# WHAT THIS TASK INVOLVES:
Set down the material exactly. Keep every line.
⟨
Simulation summary

GGA-PBEsol predicts that Mg2NaKAs2 in P4mm (+3% biaxial strain in the (100) plane) (remark: doubtful) has an orientationally averaged effective hole mass (harmonic average) of 0.257 mₑ.

MACE-MPA-0+D3(BJ) (machine-learned potential) gives Al4GaP5 in Imm2 a lowest Γ-point phonon frequency excluding acoustic modes (imaginary reported as negative) of 85.60 cm^-1.

GGA-PBEsol predicts that rock-salt RbH in Fm-3m (-2% biaxial strain in the (001) plane) has an orientationally averaged effective hole mass (harmonic average) of 0.775 mₑ, a strain energy of 3.188 meV atom⁻¹ and a mean in-plane stress σ_∥ (positive = tensile) of -0.736 GPa.

PET-OMAD-S (machine-learned potential) predicts that SnInLi2 in Fm-3m (remark: without LO-TO splitting) has a highest phonon wavenumber at q = 0 (without LO–TO splitting) of 295 cm^-1.

MACE-MPA-0 (machine-learned potential) predicts that ZrSi3O8 in C2 has an atomic volume of 18.2 Å³/atom.

MACE-MPA-0 (machine-learned potential) gives hexagonal diamond Sn a G_VRH of 15.97 GPa, a Hill Young's modulus E_H of 42.14 GPa, an elastic stiffness coefficient c11 of 54.27 GPa, an elastic stiffness coefficient c12 of 30.83 GPa, an elastic stiffness coefficient c13 of 24.35 GPa and an elastic stiffness coefficient c33 of 86.87 GPa. When Sn (tetragonal (white tin), I41/amd) is measured, the Young's modulus is 53 GPa. When Sn (β, I41/amd) is measured, the shear modulus is 18.4 GPa (293 K).

GGA-PBE gives Mg4S2SeTe in P3m1 (remark: without LO-TO splitting) a highest phonon wavenumber at q = 0 (without LO–TO splitting) of 375 cm^-1.

LDA+SOC predicts that a two-dimensional (2D) nanosheet of PdTe2 (+2% biaxial strain in its plane) has an electron affinity of 4.41 eV.

r²SCAN predicts that In2Sc3N5 in R-3m (at 8 GPa) has a calculated lowest direct band-gap energy E_dir of 2.257 eV.

SevenNet-0 (machine-learned potential) predicts that NiCu2S3 in P-6m2 has a lowest Γ-point phonon frequency excluding acoustic modes (imaginary reported as negative) of -102.3 cm^-1.

vdW-DF-cx gives PtIrTa5Nb in Pmm2 an atomic volume of 16.9 Å³/atom.

rigid-ion Morse (force field) predicts that SnLi8O6 in R-3 (+2% biaxial strain in the (10-10) plane) has a strain energy of 4.355 meV atom⁻¹ and a mean in-plane stress σ_∥ (positive = tensile) of 3.939 GPa.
⟩
# REPLY:
Simulation summary

GGA-PBEsol predicts that Mg2NaKAs2 in P4mm (+3% biaxial strain in the (100) plane) (remark: doubtful) has an orientationally averaged effective hole mass (harmonic average) of 0.257 mₑ.

MACE-MPA-0+D3(BJ) (machine-learned potential) gives Al4GaP5 in Imm2 a lowest Γ-point phonon frequency excluding acoustic modes (imaginary reported as negative) of 85.60 cm^-1.

GGA-PBEsol predicts that rock-salt RbH in Fm-3m (-2% biaxial strain in the (001) plane) has an orientationally averaged effective hole mass (harmonic average) of 0.775 mₑ, a strain energy of 3.188 meV atom⁻¹ and a mean in-plane stress σ_∥ (positive = tensile) of -0.736 GPa.

PET-OMAD-S (machine-learned potential) predicts that SnInLi2 in Fm-3m (remark: without LO-TO splitting) has a highest phonon wavenumber at q = 0 (without LO–TO splitting) of 295 cm^-1.

MACE-MPA-0 (machine-learned potential) predicts that ZrSi3O8 in C2 has an atomic volume of 18.2 Å³/atom.

MACE-MPA-0 (machine-learned potential) gives hexagonal diamond Sn a G_VRH of 15.97 GPa, a Hill Young's modulus E_H of 42.14 GPa, an elastic stiffness coefficient c11 of 54.27 GPa, an elastic stiffness coefficient c12 of 30.83 GPa, an elastic stiffness coefficient c13 of 24.35 GPa and an elastic stiffness coefficient c33 of 86.87 GPa. When Sn (tetragonal (white tin), I41/amd) is measured, the Young's modulus is 53 GPa. When Sn (β, I41/amd) is measured, the shear modulus is 18.4 GPa (293 K).

GGA-PBE gives Mg4S2SeTe in P3m1 (remark: without LO-TO splitting) a highest phonon wavenumber at q = 0 (without LO–TO splitting) of 375 cm^-1.

LDA+SOC predicts that a two-dimensional (2D) nanosheet of PdTe2 (+2% biaxial strain in its plane) has an electron affinity of 4.41 eV.

r²SCAN predicts that In2Sc3N5 in R-3m (at 8 GPa) has a calculated lowest direct band-gap energy E_dir of 2.257 eV.

SevenNet-0 (machine-learned potential) predicts that NiCu2S3 in P-6m2 has a lowest Γ-point phonon frequency excluding acoustic modes (imaginary reported as negative) of -102.3 cm^-1.

vdW-DF-cx gives PtIrTa5Nb in Pmm2 an atomic volume of 16.9 Å³/atom.

rigid-ion Morse (force field) predicts that SnLi8O6 in R-3 (+2% biaxial strain in the (10-10) plane) has a strain energy of 4.355 meV atom⁻¹ and a mean in-plane stress σ_∥ (positive = tensile) of 3.939 GPa.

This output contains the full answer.